- To do -
Print out every entry that follows, exactly as written.

Saved data entries:
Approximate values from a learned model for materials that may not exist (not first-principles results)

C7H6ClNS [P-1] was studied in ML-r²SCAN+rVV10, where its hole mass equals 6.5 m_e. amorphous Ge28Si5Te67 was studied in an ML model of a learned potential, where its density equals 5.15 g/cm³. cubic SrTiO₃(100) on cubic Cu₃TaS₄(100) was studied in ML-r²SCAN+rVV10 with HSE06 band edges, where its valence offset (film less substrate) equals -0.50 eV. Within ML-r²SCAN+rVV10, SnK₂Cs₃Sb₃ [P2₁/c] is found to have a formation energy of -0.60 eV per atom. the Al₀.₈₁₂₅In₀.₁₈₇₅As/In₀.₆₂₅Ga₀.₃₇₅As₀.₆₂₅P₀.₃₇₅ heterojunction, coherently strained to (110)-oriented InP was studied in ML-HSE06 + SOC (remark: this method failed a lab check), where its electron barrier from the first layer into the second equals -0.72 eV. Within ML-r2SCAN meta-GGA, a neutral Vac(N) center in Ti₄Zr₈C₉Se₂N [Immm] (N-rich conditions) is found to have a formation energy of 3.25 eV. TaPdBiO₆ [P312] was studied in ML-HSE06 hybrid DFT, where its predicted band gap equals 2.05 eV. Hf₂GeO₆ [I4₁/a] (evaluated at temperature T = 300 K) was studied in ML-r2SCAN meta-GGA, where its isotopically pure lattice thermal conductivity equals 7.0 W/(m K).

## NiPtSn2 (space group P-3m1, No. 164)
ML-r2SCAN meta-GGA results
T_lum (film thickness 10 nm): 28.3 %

- Final answer -
Approximate values from a learned model for materials that may not exist (not first-principles results)

C7H6ClNS [P-1] was studied in ML-r²SCAN+rVV10, where its hole mass equals 6.5 m_e. amorphous Ge28Si5Te67 was studied in an ML model of a learned potential, where its density equals 5.15 g/cm³. cubic SrTiO₃(100) on cubic Cu₃TaS₄(100) was studied in ML-r²SCAN+rVV10 with HSE06 band edges, where its valence offset (film less substrate) equals -0.50 eV. Within ML-r²SCAN+rVV10, SnK₂Cs₃Sb₃ [P2₁/c] is found to have a formation energy of -0.60 eV per atom. the Al₀.₈₁₂₅In₀.₁₈₇₅As/In₀.₆₂₅Ga₀.₃₇₅As₀.₆₂₅P₀.₃₇₅ heterojunction, coherently strained to (110)-oriented InP was studied in ML-HSE06 + SOC (remark: this method failed a lab check), where its electron barrier from the first layer into the second equals -0.72 eV. Within ML-r2SCAN meta-GGA, a neutral Vac(N) center in Ti₄Zr₈C₉Se₂N [Immm] (N-rich conditions) is found to have a formation energy of 3.25 eV. TaPdBiO₆ [P312] was studied in ML-HSE06 hybrid DFT, where its predicted band gap equals 2.05 eV. Hf₂GeO₆ [I4₁/a] (evaluated at temperature T = 300 K) was studied in ML-r2SCAN meta-GGA, where its isotopically pure lattice thermal conductivity equals 7.0 W/(m K).

## NiPtSn2 (space group P-3m1, No. 164)
ML-r2SCAN meta-GGA results
T_lum (film thickness 10 nm): 28.3 %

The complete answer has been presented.